Problem to solve:
Both the line below containing "Cl12 -0.00027 0.00023 0.00069" and the line containing "Cl23 0.00079 -0.00006 -0.00009", along with every line between them, should be repeated exactly; no other line belongs in the answer.

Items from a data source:
Cl26 0.00521 -0.00836 0.00094
Cl27 0.00365 -0.00400 0.00030
Cl28 -0.00013 -0.00085 -0.00504
Cl29 0.01735 0.08961 -0.01513
Cl30 -0.00058 -0.00078 0.00062
Cl31 -0.00241 -0.00431 -0.00152
Cl32 -0.00309 -0.00601 0.00863
Cl33 -0.00031 -0.00031 0.00030
Cl34 0.00018 -0.00046 -0.00055
Cl35 0.00062 -0.00015 -0.00056
Cl36 -0.00111 -0.00069 0.00063
Rb1 -0.00046 0.00130 -0.00095
Rb2 0.00015 -0.00008 0.00084
Rb3 0.00052 -0.00229 0.00001
Rb4 -0.00073 -0.00097 -0.00066
Tl1 0.00009 0.00051 -0.00122
Tl2 -0.00042 -0.00007 -0.00105
Tl3 -0.00059 0.00037 -0.00050
Tl4 -0.00032 0.00126 -0.00007
V1 -0.00010 -0.00113 -0.00029
V2 -0.00003 0.00078 -0.00046
V3 0.00406 -0.02341 0.01338
V4 -0.00026 0.00017 -0.00099
V5 0.00066 0.00055 0.00106
V6 -0.00015 -0.00013 -0.00138
V7 -0.00003 0.00009 -0.00047
V8 0.00052 0.00029 0.00013
V9 -0.01512 -0.04102 -0.00159
V10 -0.00057 0.00119 0.00037
V11 0.00152 0.00048 0.00254
V12 -0.00015 0.00149 0.00039
K1 -0.00233 -0.00275 -0.00175
K2 0.00005 0.00142 0.00090
K3 0.00023 0.00101 -0.00055
K4 -0.00091 -0.00194 0.00084

Cl29 moved by 0.00332 0.00541 0.01359
Cl1 0.00189 -0.00015 0.00699
Cl2 0.00081 -0.00040 0.00025
Cl3 0.00094 -0.00008 0.00053
Cl4 0.00425 -0.00039 -0.00006
Cl5 0.00047 0.00138 0.00032
Cl6 0.00001 0.00007 0.00099
Cl7 0.00168 -0.00343 0.00242
Cl8 -0.00029 -0.00020 0.00148
Cl9 -0.00058 0.00050 0.00097
Cl10 0.00036 0.00072 0.00044
Cl11 0.00084 0.00063 -0.00075
Cl12 -0.00022 0.00024 0.00122
Cl13 -0.00109 0.00056 0.00095
Cl14 0.00056 -0.00029 -0.00023
Cl15 0.00062 -0.00042 -0.00004
Cl16 0.00006 -0.00028 0.00039
Cl17 -0.00010 0.00108 -0.00011
Cl18 0.00033 -0.00099 0.00096
Cl19 -0.00010 -0.00121 0.00068
Cl20 -0.00039 0.00009 0.00008
Cl21 -0.00021 0.00034 0.00100
Cl22 0.00005 0.00065 0.00007
Cl23 0.00068 -0.00034 0.00046
Cl24 -0.00126 -0.00215 0.00246
Cl25 0.00254 0.00138 -0.00010
Cl26 -0.00238 0.00248 -0.00416
Cl27 0.00031 -0.00108 -0.00156
Cl28 0.00249 0.00405 0.00247
Cl29 -0.02725 -0.01544 -0.04624
Cl30 0.00018 -0.00099 -0.00024
Cl31 0.00119 0.00158 -0.00091
Cl32 -0.00327 -0.00429 -0.00011
Cl33 -0.00039 0.00059 -0.00014
Cl34 -0.00007 0.00103 -0.00090
Cl35 0.00063 0.00005 -0.00093
Cl36 -0.00058 0.00000 0.00046
Rb1 -0.00028 -0.00038 0.00024
Rb2 0.00008 -0.00052 -0.00090
Rb3 0.00014 0.00084 0.00179
Rb4 -0.00110 0.00099 -0.00119
Tl1 0.00069 0.00118 -0.00105
Tl2 -0.00054 0.00005 -0.00123
Tl3 -0.00038 0.00016 -0.00142
Tl4 -0.00044 -0.00034 0.00045
V1 -0.00185 -0.00012 -0.00169
V2 -0.00023 -0.00071 -0.00079
V3 0.01084 -0.00832 0.02348
V4 -0.00034 -0.00019 -0.00145
V5 0.00019 -0.00002 -0.00040
V6 -0.00023 0.00020 -0.00077
V7 -0.00033 -0.00006 -0.00156
V8 0.00038 -0.00008 0.00086
V9 0.00916 0.01967 0.01048
V10 0.00014 0.00011 0.00095
V11 -0.00145 -0.00070 0.00009
V12 0.00023 -0.00049 0.00087
K1 0.00175 0.00272 0.00157
K2 0.00053 -0.00013 0.00015
K3 -0.00003 0.00082 0.00091
K4 0.00038 0.00000 0.00154

Cl29 moved by -0.00332 -0.00541 -0.01359
Cl1 -0.00258 0.00094 -0.00581
Cl2 0.00009 -0.00022 -0.00056
Cl3 0.00086 -0.00085 -0.00008
Cl4 -0.00264 0.00115 -0.00136
Cl5 -0.00031 0.00067 -0.00060
Cl6 0.00050 -0.00169 0.00067
Cl7 -0.00106 0.00142 -0.00048
Cl8 -0.00074 -0.00020 -0.00013
Cl9 -0.00037 0.00035 0.00127
Cl10 0.00032 0.00084 0.00040
Cl11 0.00078 -0.00016 -0.00003
Cl12 -0.00027 0.00023 0.00069
Cl13 -0.00087 -0.00011 -0.00045
Cl14 0.00004 -0.00126 -0.00135
Cl15 0.00081 -0.00013 -0.00071
Cl16 0.00032 -0.00052 -0.00086
Cl17 -0.00056 0.00089 -0.00135
Cl18 0.00031 -0.00068 0.00000
Cl19 -0.00033 -0.00147 -0.00017
Cl20 -0.00104 -0.00071 -0.00043
Cl21 -0.00047 0.00072 0.00033
Cl22 0.00016 0.00113 -0.00077
Cl23 0.00079 -0.00006 -0.00009
Cl24 0.00057 0.00195 -0.00195
Cl25 -0.00447 -0.00021 -0.00013
Cl26 0.00340 -0.00365 0.00290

Output of the exercise:
Cl12 -0.00027 0.00023 0.00069
Cl13 -0.00087 -0.00011 -0.00045
Cl14 0.00004 -0.00126 -0.00135
Cl15 0.00081 -0.00013 -0.00071
Cl16 0.00032 -0.00052 -0.00086
Cl17 -0.00056 0.00089 -0.00135
Cl18 0.00031 -0.00068 0.00000
Cl19 -0.00033 -0.00147 -0.00017
Cl20 -0.00104 -0.00071 -0.00043
Cl21 -0.00047 0.00072 0.00033
Cl22 0.00016 0.00113 -0.00077
Cl23 0.00079 -0.00006 -0.00009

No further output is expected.